* _WHAT YOU NEED TO DO_: Of the material below, only the lines from the line containing "0 K 8.82 eV" down to the line containing "hole -0.97 e" belong in the answer, written out exactly.
MATERIAL FOR THIS TASK section start
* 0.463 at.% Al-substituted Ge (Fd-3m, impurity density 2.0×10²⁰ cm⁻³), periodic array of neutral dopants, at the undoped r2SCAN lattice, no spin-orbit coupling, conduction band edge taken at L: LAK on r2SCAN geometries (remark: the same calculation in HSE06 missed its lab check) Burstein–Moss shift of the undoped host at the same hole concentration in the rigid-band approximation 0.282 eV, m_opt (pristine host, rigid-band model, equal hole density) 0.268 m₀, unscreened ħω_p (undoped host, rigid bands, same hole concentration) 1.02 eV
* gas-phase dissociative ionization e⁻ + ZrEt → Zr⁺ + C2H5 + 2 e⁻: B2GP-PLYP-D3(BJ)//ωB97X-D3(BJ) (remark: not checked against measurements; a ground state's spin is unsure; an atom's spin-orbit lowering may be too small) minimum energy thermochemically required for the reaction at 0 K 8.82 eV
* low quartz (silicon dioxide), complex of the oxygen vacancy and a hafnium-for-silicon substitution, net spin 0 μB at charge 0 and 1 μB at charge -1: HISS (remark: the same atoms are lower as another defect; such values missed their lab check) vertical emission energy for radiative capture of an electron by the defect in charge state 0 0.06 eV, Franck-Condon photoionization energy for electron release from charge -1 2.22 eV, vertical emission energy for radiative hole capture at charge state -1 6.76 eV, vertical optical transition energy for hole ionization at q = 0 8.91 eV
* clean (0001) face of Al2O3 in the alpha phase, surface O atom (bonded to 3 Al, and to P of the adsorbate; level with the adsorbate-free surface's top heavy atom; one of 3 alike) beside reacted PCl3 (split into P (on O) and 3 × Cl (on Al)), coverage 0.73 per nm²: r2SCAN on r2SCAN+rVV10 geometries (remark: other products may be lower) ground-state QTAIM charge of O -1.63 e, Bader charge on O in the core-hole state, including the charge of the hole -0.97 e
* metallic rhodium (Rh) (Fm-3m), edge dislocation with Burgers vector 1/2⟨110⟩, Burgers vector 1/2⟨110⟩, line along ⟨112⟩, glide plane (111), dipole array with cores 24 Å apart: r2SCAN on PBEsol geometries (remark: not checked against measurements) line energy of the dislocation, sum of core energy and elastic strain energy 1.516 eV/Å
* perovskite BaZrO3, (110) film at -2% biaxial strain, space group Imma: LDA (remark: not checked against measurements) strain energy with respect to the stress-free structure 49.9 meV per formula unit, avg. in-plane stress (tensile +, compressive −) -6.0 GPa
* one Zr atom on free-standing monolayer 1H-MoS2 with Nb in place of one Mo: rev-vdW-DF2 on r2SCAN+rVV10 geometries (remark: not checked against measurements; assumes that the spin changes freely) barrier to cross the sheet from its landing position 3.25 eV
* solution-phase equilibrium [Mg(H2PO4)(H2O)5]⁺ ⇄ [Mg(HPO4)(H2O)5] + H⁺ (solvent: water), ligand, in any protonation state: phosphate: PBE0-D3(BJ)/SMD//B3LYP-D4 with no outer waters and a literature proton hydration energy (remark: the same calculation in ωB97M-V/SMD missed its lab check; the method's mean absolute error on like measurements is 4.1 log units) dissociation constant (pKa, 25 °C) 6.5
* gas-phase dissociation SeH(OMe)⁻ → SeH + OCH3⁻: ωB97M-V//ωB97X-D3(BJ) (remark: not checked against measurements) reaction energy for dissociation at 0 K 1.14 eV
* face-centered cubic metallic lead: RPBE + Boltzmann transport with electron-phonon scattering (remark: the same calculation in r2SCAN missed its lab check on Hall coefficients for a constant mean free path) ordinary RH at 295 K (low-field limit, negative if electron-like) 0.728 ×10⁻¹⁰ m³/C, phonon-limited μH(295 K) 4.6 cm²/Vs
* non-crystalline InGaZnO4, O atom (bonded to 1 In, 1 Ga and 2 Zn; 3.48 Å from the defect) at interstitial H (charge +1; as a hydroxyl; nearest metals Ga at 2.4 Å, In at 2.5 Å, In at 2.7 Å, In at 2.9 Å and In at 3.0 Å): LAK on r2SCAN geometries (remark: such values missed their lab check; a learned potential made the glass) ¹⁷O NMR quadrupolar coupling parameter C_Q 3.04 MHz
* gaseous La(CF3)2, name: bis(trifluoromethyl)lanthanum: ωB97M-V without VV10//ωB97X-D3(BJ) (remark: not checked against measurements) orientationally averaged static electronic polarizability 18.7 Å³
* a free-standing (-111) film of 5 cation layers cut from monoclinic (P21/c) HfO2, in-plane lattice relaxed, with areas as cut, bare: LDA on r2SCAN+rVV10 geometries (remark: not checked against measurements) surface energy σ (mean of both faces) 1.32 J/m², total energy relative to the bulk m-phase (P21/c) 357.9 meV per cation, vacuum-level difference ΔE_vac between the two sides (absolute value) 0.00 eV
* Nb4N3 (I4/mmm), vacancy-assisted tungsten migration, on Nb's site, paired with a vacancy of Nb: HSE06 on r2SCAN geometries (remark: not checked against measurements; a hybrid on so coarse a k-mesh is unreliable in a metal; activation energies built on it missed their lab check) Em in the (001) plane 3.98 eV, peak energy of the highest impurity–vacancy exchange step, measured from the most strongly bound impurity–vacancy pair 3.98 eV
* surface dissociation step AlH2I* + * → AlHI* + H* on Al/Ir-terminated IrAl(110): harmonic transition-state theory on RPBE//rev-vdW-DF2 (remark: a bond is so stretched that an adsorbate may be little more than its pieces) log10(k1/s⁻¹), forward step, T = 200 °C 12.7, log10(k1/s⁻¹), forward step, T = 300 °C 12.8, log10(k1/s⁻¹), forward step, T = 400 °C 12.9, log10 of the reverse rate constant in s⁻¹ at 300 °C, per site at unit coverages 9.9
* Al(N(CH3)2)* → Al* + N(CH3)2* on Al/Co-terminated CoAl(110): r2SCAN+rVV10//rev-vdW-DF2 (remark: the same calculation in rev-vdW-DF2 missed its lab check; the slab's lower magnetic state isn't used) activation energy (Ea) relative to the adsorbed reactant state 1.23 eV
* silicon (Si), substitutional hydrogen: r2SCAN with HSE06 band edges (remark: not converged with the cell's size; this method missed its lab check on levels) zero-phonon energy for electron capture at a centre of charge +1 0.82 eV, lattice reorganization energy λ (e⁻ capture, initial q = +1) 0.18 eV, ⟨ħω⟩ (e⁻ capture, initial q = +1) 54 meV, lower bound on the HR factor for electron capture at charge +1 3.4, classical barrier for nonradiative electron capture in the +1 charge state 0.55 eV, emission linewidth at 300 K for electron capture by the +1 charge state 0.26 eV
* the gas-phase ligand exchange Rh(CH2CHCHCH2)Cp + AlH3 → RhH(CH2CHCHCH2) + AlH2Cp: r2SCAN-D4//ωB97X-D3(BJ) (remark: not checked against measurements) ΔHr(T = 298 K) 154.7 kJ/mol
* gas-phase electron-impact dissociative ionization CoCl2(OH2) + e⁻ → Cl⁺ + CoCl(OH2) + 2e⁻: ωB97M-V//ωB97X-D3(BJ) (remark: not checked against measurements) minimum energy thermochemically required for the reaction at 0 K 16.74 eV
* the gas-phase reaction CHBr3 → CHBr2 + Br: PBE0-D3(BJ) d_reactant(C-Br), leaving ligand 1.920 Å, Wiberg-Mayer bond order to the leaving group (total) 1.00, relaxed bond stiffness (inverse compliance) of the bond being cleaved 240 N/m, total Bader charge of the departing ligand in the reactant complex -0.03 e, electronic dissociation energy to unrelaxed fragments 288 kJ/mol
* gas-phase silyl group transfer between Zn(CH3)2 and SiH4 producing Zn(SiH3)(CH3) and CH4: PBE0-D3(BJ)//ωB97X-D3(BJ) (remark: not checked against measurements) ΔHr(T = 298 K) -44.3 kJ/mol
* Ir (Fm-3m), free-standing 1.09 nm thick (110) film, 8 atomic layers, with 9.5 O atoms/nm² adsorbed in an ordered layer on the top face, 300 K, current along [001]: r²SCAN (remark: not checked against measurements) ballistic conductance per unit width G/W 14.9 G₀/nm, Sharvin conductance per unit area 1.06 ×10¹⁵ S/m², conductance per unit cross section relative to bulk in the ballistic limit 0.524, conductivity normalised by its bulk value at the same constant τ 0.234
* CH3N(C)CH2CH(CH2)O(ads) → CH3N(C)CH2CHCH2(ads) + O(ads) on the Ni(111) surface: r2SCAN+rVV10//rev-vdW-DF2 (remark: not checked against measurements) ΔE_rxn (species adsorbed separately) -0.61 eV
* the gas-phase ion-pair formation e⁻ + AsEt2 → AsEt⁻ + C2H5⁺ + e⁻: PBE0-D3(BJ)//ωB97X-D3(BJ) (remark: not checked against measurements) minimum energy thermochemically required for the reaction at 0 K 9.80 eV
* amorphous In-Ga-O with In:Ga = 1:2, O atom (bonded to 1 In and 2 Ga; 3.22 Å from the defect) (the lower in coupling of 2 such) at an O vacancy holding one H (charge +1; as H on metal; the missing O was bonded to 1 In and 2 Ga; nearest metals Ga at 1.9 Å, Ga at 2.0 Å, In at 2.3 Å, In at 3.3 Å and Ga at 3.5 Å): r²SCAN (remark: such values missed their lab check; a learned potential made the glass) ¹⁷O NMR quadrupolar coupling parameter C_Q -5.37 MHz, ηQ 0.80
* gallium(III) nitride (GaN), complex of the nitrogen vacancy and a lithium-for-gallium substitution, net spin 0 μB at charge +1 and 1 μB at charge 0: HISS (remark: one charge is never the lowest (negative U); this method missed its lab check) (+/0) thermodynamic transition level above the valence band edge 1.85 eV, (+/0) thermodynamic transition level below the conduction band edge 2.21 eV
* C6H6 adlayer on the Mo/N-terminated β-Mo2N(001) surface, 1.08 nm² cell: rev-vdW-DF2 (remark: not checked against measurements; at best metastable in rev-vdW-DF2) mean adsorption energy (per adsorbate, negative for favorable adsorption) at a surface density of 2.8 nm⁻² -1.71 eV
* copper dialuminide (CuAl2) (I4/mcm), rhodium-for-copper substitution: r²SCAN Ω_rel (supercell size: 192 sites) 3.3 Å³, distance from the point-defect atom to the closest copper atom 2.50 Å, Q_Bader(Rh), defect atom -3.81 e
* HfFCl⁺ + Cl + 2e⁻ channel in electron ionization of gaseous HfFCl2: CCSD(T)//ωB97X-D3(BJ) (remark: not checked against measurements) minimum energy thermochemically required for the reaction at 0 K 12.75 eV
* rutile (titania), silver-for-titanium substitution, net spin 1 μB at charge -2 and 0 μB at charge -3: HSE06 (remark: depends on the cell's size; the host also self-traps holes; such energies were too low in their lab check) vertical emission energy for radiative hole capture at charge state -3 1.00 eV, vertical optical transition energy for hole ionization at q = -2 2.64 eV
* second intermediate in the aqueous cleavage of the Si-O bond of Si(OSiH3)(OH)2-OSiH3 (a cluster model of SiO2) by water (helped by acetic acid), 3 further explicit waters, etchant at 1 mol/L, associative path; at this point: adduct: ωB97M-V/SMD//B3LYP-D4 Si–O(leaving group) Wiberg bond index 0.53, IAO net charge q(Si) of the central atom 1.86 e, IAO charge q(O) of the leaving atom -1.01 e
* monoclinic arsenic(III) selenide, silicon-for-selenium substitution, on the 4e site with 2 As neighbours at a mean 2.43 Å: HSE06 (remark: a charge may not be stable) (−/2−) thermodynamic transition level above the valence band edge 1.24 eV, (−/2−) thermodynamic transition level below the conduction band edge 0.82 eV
MATERIAL FOR THIS TASK section end
* _YOUR SOLUTION_:
* gas-phase dissociative ionization e⁻ + ZrEt → Zr⁺ + C2H5 + 2 e⁻: B2GP-PLYP-D3(BJ)//ωB97X-D3(BJ) (remark: not checked against measurements; a ground state's spin is unsure; an atom's spin-orbit lowering may be too small) minimum energy thermochemically required for the reaction at 0 K 8.82 eV
* low quartz (silicon dioxide), complex of the oxygen vacancy and a hafnium-for-silicon substitution, net spin 0 μB at charge 0 and 1 μB at charge -1: HISS (remark: the same atoms are lower as another defect; such values missed their lab check) vertical emission energy for radiative capture of an electron by the defect in charge state 0 0.06 eV, Franck-Condon photoionization energy for electron release from charge -1 2.22 eV, vertical emission energy for radiative hole capture at charge state -1 6.76 eV, vertical optical transition energy for hole ionization at q = 0 8.91 eV
* clean (0001) face of Al2O3 in the alpha phase, surface O atom (bonded to 3 Al, and to P of the adsorbate; level with the adsorbate-free surface's top heavy atom; one of 3 alike) beside reacted PCl3 (split into P (on O) and 3 × Cl (on Al)), coverage 0.73 per nm²: r2SCAN on r2SCAN+rVV10 geometries (remark: other products may be lower) ground-state QTAIM charge of O -1.63 e, Bader charge on O in the core-hole state, including the charge of the hole -0.97 e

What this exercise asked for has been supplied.